• [Task statement]:
All lines from the one containing "First-principles data" to the end of the material are to be given again exactly; leave out every line before it.

• [Input for this task]:
Calculated properties

Calculations on the Sc-Zn-Ga compound Sc₂Zn₁₅Ga₂ in R3̄m, No. 166 with DFT (r2SCAN) yield an interband ε2 (0.5 eV) of 67, an interband ε2 (0.75 eV) of 56, an interband ε2 (1 eV) of 53, an interband ε2 (1.25 eV) of 39, an interband ε2 (1.5 eV) of 35 and an interband ε2 (2 eV) of 32. Calculations on Ca₂TaPt₃Si₄ (calcium tantalum platinum silicide) in P4̄m2, No. 115 with DFT (r2SCAN) yield a shear modulus of 46.2 GPa, a Young's modulus of 124 GPa, a Poisson ratio of 0.35, a density of 8.90 g/cm³, a hydrostatic bulk modulus of 135 GPa and a universal anisotropy index of 0.06. With DFT (r2SCAN), we obtain for BaCd₂Ge₂ (barium cadmium germanide) in I4/mmm, No. 139 a mean interband ε2 from 800 to 2500 nm of 21. With DFT (r2SCAN), we obtain for the Pt-Cu-Ga compound Pt₃CuGa in C2/c, No. 15 an interband ε2 (0.5 eV) of 98, an interband ε2 (0.75 eV) of 45, an interband ε2 (1 eV) of 31, an interband ε2 (1.25 eV) of 25, an interband ε2 (1.5 eV) of 23 and an interband ε2 (2 eV) of 16. Calculations on the Ca-Rh-In compound Ca₂Rh₂In in C2/c, No. 15 with DFT (r2SCAN) yield a resistivity times mean free path along worst axis of 29.2 ×10⁻¹⁶ Ω m². Experimentally, Er2S3 (monoclinic, P21/m) has a band gap of 2.58 eV (single crystal). Calculations on erbium sesquisulfide in P2₁/m, No. 11 with hybrid DFT (HSE06) (remark: 4f levels left out) yield a calculated band gap of 1.96 eV. With DFT (r2SCAN), we obtain for Ni6Sn2P in P-62m a width of hyperbolic range of 0.00 eV and a mean interband ε2 from 800 to 2500 nm of 34. Calculations on the Mg-Ru-Ga compound MgRu₂Ga₂ in P4/mbm, No. 127 with DFT (r2SCAN) yield a mean Bader basin volume (Mg) of 5.7 Å³, a mean Bader basin volume (Ru) of 20.4 Å³ and a mean Bader basin volume (Ga) of 13.5 Å³. With DFT (r2SCAN), we obtain for the Y-Sc-Al compound YSc₂Al₆ in P6/mmm, No. 191 a field gradient Vzz (Y) of -6.25 ×10²¹ V/m², a field gradient's asymmetry (Y) of 0.00, a field gradient Vzz (Sc) of -2.88 ×10²¹ V/m², a field gradient's asymmetry (Sc) of 0.00, a quadrupole coupling size (Sc) of 15.3 MHz and a highest NQR line (Sc) of 3.28 MHz. With DFT (r2SCAN), we obtain for Sr2HoOsO6 in C2/m a hole mass (normal to the bc plane) of 2.0 m_e, a hole mass (along c) of 4.5 m_e and a hole mass (along b) of 4.6 m_e. With DFT (r2SCAN), we obtain for the 119Sn Mössbauer spectrum of AuRhSnS3 in Cmcm an isomer shift against CaSnO3 or SnO2 (Sn) of 2.04 mm/s, a quadrupole splitting (Sn) of 1.25 mm/s, a field gradient Vzz (Sn) of -14.9 ×10²¹ V/m² and a field gradient's asymmetry (Sn) of 0.30. Calculations on the Sc-Hf-Zn compound ScHf₃Zn₄ in Pmmm, No. 47 with DFT (r2SCAN) yield a mean interband ε2 from 800 to 2500 nm of 24. Calculations on Sc6ZnSb2 in P-62m with DFT (r2SCAN) yield an absorption of a small sphere in water (400 to 700 nm) of 18 μm²/μm³ and an absorption of a small sphere in water (700 to 1350 nm) of 5.4 μm²/μm³. With hybrid DFT (HSE06), we obtain for CaTaSbO₆ in P3̄1c, No. 163 a calculated band gap of 4.88 eV. Calculations on La₃InS₆ (lanthanum indium sulfide) in P2₁2₁2, No. 18 with DFT (r2SCAN) yield an electrons per atom (filled shells, La 5d) of 1.7, an electrons per atom (filled shells, La 4f) of 0.2, a band centre from the valence band top (filled shells, La 4f) of -1.51 eV, an electrons per atom (filled shells, In 5s) of 0.9, a band centre from the valence band top (filled shells, In 5s) of -5.99 eV and an electrons per atom (filled shells, In 5p) of 1.5. With DFT (r2SCAN), we obtain for CsCrO3Cl in Pnma a bulk over shear modulus of 1.97, a longitudinal sound speed of 2.63 km/s, a transverse sound speed of 1.45 km/s, a mean sound speed of 1.61 km/s, a Debye temperature of 172 K and a minimum lattice thermal conductivity of 0.39 W/(m K). With DFT (r2SCAN), we obtain for Sr₂RhPt₃Sb₄ (strontium rhodium platinum antimonide) in P4̄m2, No. 115 a formation energy of -0.83 eV per atom. Calculations on HgInSCl in R3m, No. 160 with r2SCAN+rVV10 yield a distance to the next valence band of 2.17 eV. With hybrid DFT (HSE06), we obtain for BaPbGa₄O₈ (barium lead gallium oxide) in Imm2, No. 44 a calculated least direct gap of 4.94 eV, a calculated band gap with spin-orbit coupling of 4.58 eV and a calculated least direct gap with spin-orbit coupling of 4.68 eV. Calculations on Ag₃PtF₇ (silver platinum fluoride) in Cm, No. 8 with DFT (r2SCAN) yield an energy above hull of 22 meV/atom, a cohesive energy of 3.23 eV/atom, a density of 6.80 g/cm³ and a formation energy with spin-orbit coupling of -1.386 eV/atom. With r2SCAN+rVV10, we obtain for K₄In₂S₅ (potassium indium sulfide) in P1̄, No. 2 a volume of 28.7 Å³ per atom. With DFT (r2SCAN), we obtain for the Ta-Fe compound Ta₅Fe₃ in P6₃/mcm, No. 193 a nearest neighbours (Ta–Ta) of 2.58 Å and a nearest neighbours (Ta–Fe) of 2.60 Å. Calculations on the Zr-Ti-Ni compound Zr₃Ti₂Ni₃ in P6₃/mcm, No. 193 with DFT (r2SCAN) yield a states at the Fermi level per eV per atom of its element (Zr 4d) of 0.99, a states at the Fermi level per eV per atom of its element (Ti 3d) of 1.10 and a states at the Fermi level per eV per atom of its element (Ni 3d) of 0.47. With DFT (r2SCAN), we obtain for the Hf-Ir-Cu compound HfIrCu₄ in F4̄3m, No. 216 a states at the Fermi level of 0.86 per eV per atom. Calculations on TaBSe in R3̄m, No. 166 with r2SCAN+rVV10 (remark: metallic, and in good metals electrons carry most of the heat) yield a bulk over shear modulus of 1.50, a longitudinal sound speed of 3.87 km/s, a transverse sound speed of 2.30 km/s, a mean sound speed of 2.55 km/s, a Debye temperature of 307 K and a minimum lattice thermal conductivity of 0.77 W/(m K). Calculations on La₂IrB₁₀ (lanthanum iridium boride) in Pbam, No. 55 with DFT (r2SCAN) yield a volume of 10.9 Å³ per atom. Calculations on Sc6ZnIn in P4/mmm with DFT (r2SCAN) yield a mean Bader charge (Zn) of -2.34 e and a mean Bader charge (In) of -2.43 e. Calculations on C7H15ClN2O4 in P1 with r2SCAN+rVV10 yield a shear modulus of 6.7 GPa, a Young's modulus of 17.7 GPa, a Poisson ratio of 0.33, a density of 1.60 g/cm³, a hydrostatic bulk modulus of 17.2 GPa and a universal anisotropy index of 1.9. Calculations on Y2CF in P2/m with DFT (r2SCAN) yield an elastic constant (C44) of 66.8 GPa, an elastic constant (C55) of 51.0 GPa, an elastic constant (C66) of 39.4 GPa, an elastic constant (C15) of -1.2 GPa, an elastic constant (C25) of -0.8 GPa and an elastic constant (C35) of -4.9 GPa. Calculations on C13H16N2O2S in P-1 with r2SCAN+rVV10 yield an elastic constant (C45) of -4.3 GPa, an elastic constant (C46) of -3.0 GPa and an elastic constant (C56) of 1.7 GPa. Calculations on C₉H₁₅F₃O₃ in P6₃, No. 173 with r2SCAN+rVV10 yield a field gradient Vzz (O) of -19.1 ×10²¹ V/m², a field gradient's asymmetry (O) of 0.94, a quadrupole coupling size (O) of 11.8 MHz, a highest NQR line (O) of 3.16 MHz, a field gradient Vzz (F) of 27.9 ×10²¹ V/m² and a field gradient's asymmetry (F) of 0.01. With r2SCAN+rVV10, we obtain for CsAs₄O₆I in P6/mmm, No. 191 an electron density of states mass of 0.47 m_e, an effective density of conduction states at 300 K of 8.1e+18 per cm³, a distance to the next conduction band of 0.10 eV, a hole mass of 0.98 m_e, a hole density of states mass of 3.5 m_e and an effective density of valence states at 300 K of 1.7e+20 per cm³.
First-principles data

Crystal & Space group & Case & Theory & Remark & Result \\
\hline
A15 V$_{3}$Pt & Pm$\bar{3}$n & - & HSE & - & N(E) within ~0.4 eV of E$_{F}$ 0.778 states/eV per atom; Hill shear modulus 121.1 GPa; polycrystalline Young's modulus (Hill) 312.6 GPa; C$_{11}$ 468.1 GPa; C$_{12}$ 139.0 GPa; C$_{44}$ 98.47 GPa \\
RuRh7 & Fm-3m & - & TASK & - & N(E) within ~0.4 eV of E$_{F}$ 1.250 states/eV per atom \\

• [Solution to the problem]:
First-principles data

Crystal & Space group & Case & Theory & Remark & Result \\
\hline
A15 V$_{3}$Pt & Pm$\bar{3}$n & - & HSE & - & N(E) within ~0.4 eV of E$_{F}$ 0.778 states/eV per atom; Hill shear modulus 121.1 GPa; polycrystalline Young's modulus (Hill) 312.6 GPa; C$_{11}$ 468.1 GPa; C$_{12}$ 139.0 GPa; C$_{44}$ 98.47 GPa \\
RuRh7 & Fm-3m & - & TASK & - & N(E) within ~0.4 eV of E$_{F}$ 1.250 states/eV per atom \\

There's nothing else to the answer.